WHAT IS EXPECTED -
Please copy each line of the listing that includes the string "nearest".

MATERIAL TO PROCESS -
Calculated properties

[r2SCAN] RuAl (CsCl prototype), Σ5 (310)[001] symmetric tilt GB, Cu on Al site, 1 solute atom per 0.84 nm² (remark: not checked against measurements): change in ideal work of separation per segregant atom, Rice-Wang thermodynamic model, segregant at its most favourable site on either fracture surface (negative if embrittling) = 0.17 eV, solute-induced change in work of separation, with the solute at its most stable site on either fracture surface = 0.03 J/m2, surface segregation energy from a substitutional site in bulk RuAl, solute at its most stable site on either fracture surface (negative if bound) = -0.66 eV
[RPBE] interstitial N at the coincidence interface of B20 CoSi(001) with TiN(001), A = 0.77 nm² per solute, coincidence lattice of 4:9 surface meshes, azimuthal rotation 0°, TiN strained by -2.4% and -2.4% (remark: the same calculation in r2SCAN missed its lab check; an idealized interface, with no sites tried inside the TiN; the interface was relaxed in a higher electronic state; the host has moments that may be an artifact): change in ideal work of separation per segregant atom, Rice-Wang thermodynamic model, segregant on the CoSi fracture surface (negative if embrittling) = 0.19 eV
HSE06 predicts that Cd2Zn4S5Se (R3m) (remark: without LO-TO splitting) has a top optical phonon of 340 cm⁻¹.

PBEsol on HSE06 bands+SOC predicts that Li₃N (Pm3̄m, No. 221) has an electron mobility at 300 K (mean over directions) of 509.6 cm²/(V s), an electron mobility at 300 K (along the stress) of 509.6 cm²/(V s), an electron mobility at 300 K (across the stress, on average) of 509.6 cm²/(V s), a hole mobility at 300 K (mean over directions) of 28.78 cm²/(V s), a hole mobility at 300 K (along the stress) of 28.78 cm²/(V s) and a hole mobility at 300 K (across the stress, on average) of 28.78 cm²/(V s).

Calculated properties

formula; symmetry; case; theory; result
gamma-Ca2SiO4; Pnma; +1% biaxial strain in the (100) plane; PBEsol; me* 0.54 mₑ
Zr4NbO10; Immm; -; r2SCAN+D3(BJ)-ATM; V/N 10.8 Å³ per atom
monoclinic Ge₈S₃Se₂Te₃; C2/m; -; SevenNet-l3i5 (machine-learned potential); B0 36 GPa
Sc3InGa2N6; C2/c; -; r2SCAN; V/N 11.0 Å³ per atom
tetragonal PbS₂; I4/mcm; under biaxial strain of -0.5% in the (100) plane; r2SCAN; V/N 23.7 Å³ per atom
trigonal Zr₂Nb₄C₃N₃; P3m1; under biaxial strain of +2.4% in the (10-10) plane; r2SCAN; electronic density of states near the Fermi level (within about 0.4 eV) 0.298 states/eV per atom
antifluorite K₂Se; Fm-3m; under biaxial strain of +3% in the (001) plane; PBEsol; computed minimum vertical band gap 2.105 eV
orthorhombic ZrV₄N₅; Immm; ε_[100] = +2.4%, uniaxial; PBEsol; V/N 9.3 Å³ per atom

Computed values

* C2H3N3O5SZn2 in Pnma: r²SCAN+rVV10 nearest neighbours (O–H) 0.98 Å, nearest neighbours (C–H) 1.08 Å, nearest neighbours (C–N) 1.32 Å, nearest neighbours (O–S) 1.46 Å, nearest neighbours (Zn–O) 1.95 Å
* KNiAl2(PO4)3·2H2O in C2/c: r²SCAN+U nearest neighbours (H–O) 0.98 Å, nearest neighbours (P–O) 1.52 Å, nearest neighbours (Al–O) 1.77 Å, nearest neighbours (Ni–O) 2.00 Å, nearest neighbours (K–O) 2.80 Å
* ErHO in F-43m: r²SCAN nearest neighbours (Er–H) 2.25 Å, nearest neighbours (Er–O) 2.25 Å
* Na2AgCrCl6 in P21/c: r²SCAN+U nearest neighbours (Cr–Cl) 2.37 Å, nearest neighbours (Ag–Cl) 2.70 Å, nearest neighbours (Na–Cl) 2.80 Å
* Y3CmZr4O14 in R-3m: r²SCAN nearest neighbours (Zr–O) 2.08 Å, nearest neighbours (Y–O) 2.26 Å, nearest neighbours (Cm–O) 2.35 Å
* BaY4Si5O17 in P21/m: r²SCAN nearest neighbours (Si–O) 1.61 Å, nearest neighbours (Y–O) 2.20 Å, nearest neighbours (Ba–O) 2.68 Å
* YCuZn3 in Cmcm: r²SCAN nearest neighbours (Cu–Zn) 2.38 Å, nearest neighbours (Y–Cu) 3.06 Å
* Pd9Bi2Te in P4/mmm: r²SCAN nearest neighbours (Pd–Bi) 2.87 Å, nearest neighbours (Pd–Pd) 2.88 Å, nearest neighbours (Pd–Te) 2.88 Å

WRITTEN ANSWER -
* C2H3N3O5SZn2 in Pnma: r²SCAN+rVV10 nearest neighbours (O–H) 0.98 Å, nearest neighbours (C–H) 1.08 Å, nearest neighbours (C–N) 1.32 Å, nearest neighbours (O–S) 1.46 Å, nearest neighbours (Zn–O) 1.95 Å
* KNiAl2(PO4)3·2H2O in C2/c: r²SCAN+U nearest neighbours (H–O) 0.98 Å, nearest neighbours (P–O) 1.52 Å, nearest neighbours (Al–O) 1.77 Å, nearest neighbours (Ni–O) 2.00 Å, nearest neighbours (K–O) 2.80 Å
* ErHO in F-43m: r²SCAN nearest neighbours (Er–H) 2.25 Å, nearest neighbours (Er–O) 2.25 Å
* Na2AgCrCl6 in P21/c: r²SCAN+U nearest neighbours (Cr–Cl) 2.37 Å, nearest neighbours (Ag–Cl) 2.70 Å, nearest neighbours (Na–Cl) 2.80 Å
* Y3CmZr4O14 in R-3m: r²SCAN nearest neighbours (Zr–O) 2.08 Å, nearest neighbours (Y–O) 2.26 Å, nearest neighbours (Cm–O) 2.35 Å
* BaY4Si5O17 in P21/m: r²SCAN nearest neighbours (Si–O) 1.61 Å, nearest neighbours (Y–O) 2.20 Å, nearest neighbours (Ba–O) 2.68 Å
* YCuZn3 in Cmcm: r²SCAN nearest neighbours (Cu–Zn) 2.38 Å, nearest neighbours (Y–Cu) 3.06 Å
* Pd9Bi2Te in P4/mmm: r²SCAN nearest neighbours (Pd–Bi) 2.87 Å, nearest neighbours (Pd–Pd) 2.88 Å, nearest neighbours (Pd–Te) 2.88 Å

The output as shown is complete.